- WHAT THIS TASK INVOLVES -
Give back, character for character, the line that includes "line 1.00 MHz" and all lines beneath it in the data.

- Data excerpts -
####################

Simulation summary

crystal	space group	functional	result
CaCo₃Si₂	P6/mmm	r2SCAN	DOS at the Fermi level 0.46 per eV per atom
Ca₂Pd₇ZnP₃	I4̄m2	r2SCAN	lightness in the CIE L*a*b* color space 77; CIELAB a* (+ red, − green) -4; CIELAB yellow-blue coordinate b* 3; C*ab 5
Ag2MgSiS4	I-4	r2SCAN shifted to the HSE06 gap	n⊥c (λ = 589 nm) 2.39; nc(589 nm) 2.32
CaCo₄Zn₈	I4/mmm	r2SCAN	Ca 3d contribution to N(EF) in states per eV per Ca atom 0.40; Co 3d contribution to N(EF) in states per eV per Co atom 0.34; Zn 3d contribution to N(EF) in states per eV per Zn atom 0.007
SrIr₂Al₁₀	Cmcm	r2SCAN	Im ε_inter at ħω = 0.5 eV 42; Im ε_inter at ħω = 0.75 eV 35; Im ε_inter at ħω = 1 eV 35; Im ε_inter at ħω = 1.25 eV 33; Im ε_inter at ħω = 1.5 eV 33; Im ε_inter at ħω = 2 eV 36
Y₂Sc₂CBi₂	I4/mmm	r2SCAN	plasma frequency 2.66 eV; RMS Fermi velocity 3.51 ×10⁵ m/s; electrical resistivity times electron MFP 26.7 ×10⁻¹⁶ Ω m²; lowest plasma frequency ωp 2.51 eV; highest plasma frequency ωp in any direction 2.74 eV; product of bulk resistivity and mean free path (ρ0λ) along the optimal axis 26.5 ×10⁻¹⁶ Ω m²
SrMgPd5P2	P4/mmm	r2SCAN	4d-projected electron count per Pd site in the occupied bands 9.4; occupied Pd 4d band center relative to the Fermi level -3.10 eV; 3p-projected electron count per P site in the occupied bands 3.8; occupied P 3p band center relative to the Fermi level -4.32 eV
Ba₂PaO₄	Pbam	HSE06	calculated minimum direct band gap 0.34 eV
SrAu₄Zn₆	P6̄m2	r2SCAN	real dielectric function ε1(633 nm) -21; ε2 at 633 nm 15
Ag₃MgF₆	P2₁/c	HSE06	calculated energy gap 1.60 eV
La₂RhIr₄B₄	Fmmm	r2SCAN	shortest Ir–B distance 2.14 Å; shortest Rh–B distance 2.20 Å; shortest La–B distance 3.07 Å
La₆RhIr₂N	R3	r2SCAN	reflectivity at 450 nm 43 %; reflectivity at 550 nm 46 %; reflectivity at 633 nm 41 %; reflectivity at 650 nm 41 %
Cu₃WSe₄	P4̄3m	r2SCAN	shortest W–Se distance 2.42 Å; shortest Cu–Se distance 2.43 Å
Mg₅Pt₆Zn	Immm	r2SCAN	average net Bader charge per Mg atom 1.63 e; average net Bader charge per Pt atom -1.46 e; average net Bader charge per Zn atom 0.61 e
Sr₂FeAmO₆	Fm3̄m	r2SCAN+U	frequency of the uppermost O NQR line 1.00 MHz
La₅CuAg₄	P4/mmm	r2SCAN	mean atoms-in-molecules (AIM) basin volume for La 24.8 Å^3; mean atoms-in-molecules (AIM) basin volume for Cu 25.5 Å^3; mean atoms-in-molecules (AIM) basin volume for Ag 30.3 Å^3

####################

- ANSWER BELOW -
Sr₂FeAmO₆	Fm3̄m	r2SCAN+U	frequency of the uppermost O NQR line 1.00 MHz
La₅CuAg₄	P4/mmm	r2SCAN	mean atoms-in-molecules (AIM) basin volume for La 24.8 Å^3; mean atoms-in-molecules (AIM) basin volume for Cu 25.5 Å^3; mean atoms-in-molecules (AIM) basin volume for Ag 30.3 Å^3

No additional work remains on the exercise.